> [TASK STATEMENT] Exactly as given, transcribe each entry that follows.
═══ DATA EXCERPTS
Task: estimate the ML-r²SCAN+U result for NiO6SrW (space group P312).
Answer: highest longitudinal phonon frequency at gamma 771 cm-1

Estimates, from a fitted model

# ML-estimated band gap E_g [eV]; ML-estimated electronic dielectric constant
SbNO4: 3.7 3.33
SrGe0.97Ti0.03O3: 3.9 3.67
ErNi0.864Co0.096Sb: 0.19 15.6
C0.6Ge0.4: 2.8 6.9
PO2: 6.6 2.61
NaGaS0.8Se1.2O6 (space group Pnma): 5.3 2.97
ZnTl2NbTe4: 1.0 11.2
Rb3K0.08Na0.92Mo2O8: 4.7 2.78
K4S3Se: 2.1 3.13
Ca2P2Te2O11: 4.6 3.25
KAuS2: 1.7 5.9
SnH5CI2.77Br0.23N2: 1.6 4.05
K2Co3Se4: 1.0 6.0
K2CdSiS4: 3.5 4.06
LaCr0.95In0.05S3: 1.1 9.8
monoclinic TcHS3 (space group P2_1/c, #14): 1.3 8.0
NaYTe3.8Pr0.2O10: 3.9 3.92
Sn1.09Ti0.91O4: 3.5 4.86
CsEuAsSe4: 1.3 6.8
Cu3Mn2In3S8: 1.9 6.5
Gd2.96Eu0.04BiS3O3: 1.7 7.3
Mo2SiS2: 0.8 13.7
RbLaSe1.2S1.8: 2.3 5.1
TbCd3P3: 1.0 11.9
══════
> [SOLUTION FOR THIS PROBLEM]
Task: estimate the ML-r²SCAN+U result for NiO6SrW (space group P312).
Answer: highest longitudinal phonon frequency at gamma 771 cm-1

Estimates, from a fitted model

# ML-estimated band gap E_g [eV]; ML-estimated electronic dielectric constant
SbNO4: 3.7 3.33
SrGe0.97Ti0.03O3: 3.9 3.67
ErNi0.864Co0.096Sb: 0.19 15.6
C0.6Ge0.4: 2.8 6.9
PO2: 6.6 2.61
NaGaS0.8Se1.2O6 (space group Pnma): 5.3 2.97
ZnTl2NbTe4: 1.0 11.2
Rb3K0.08Na0.92Mo2O8: 4.7 2.78
K4S3Se: 2.1 3.13
Ca2P2Te2O11: 4.6 3.25
KAuS2: 1.7 5.9
SnH5CI2.77Br0.23N2: 1.6 4.05
K2Co3Se4: 1.0 6.0
K2CdSiS4: 3.5 4.06
LaCr0.95In0.05S3: 1.1 9.8
monoclinic TcHS3 (space group P2_1/c, #14): 1.3 8.0
NaYTe3.8Pr0.2O10: 3.9 3.92
Sn1.09Ti0.91O4: 3.5 4.86
CsEuAsSe4: 1.3 6.8
Cu3Mn2In3S8: 1.9 6.5
Gd2.96Eu0.04BiS3O3: 1.7 7.3
Mo2SiS2: 0.8 13.7
RbLaSe1.2S1.8: 2.3 5.1
TbCd3P3: 1.0 11.9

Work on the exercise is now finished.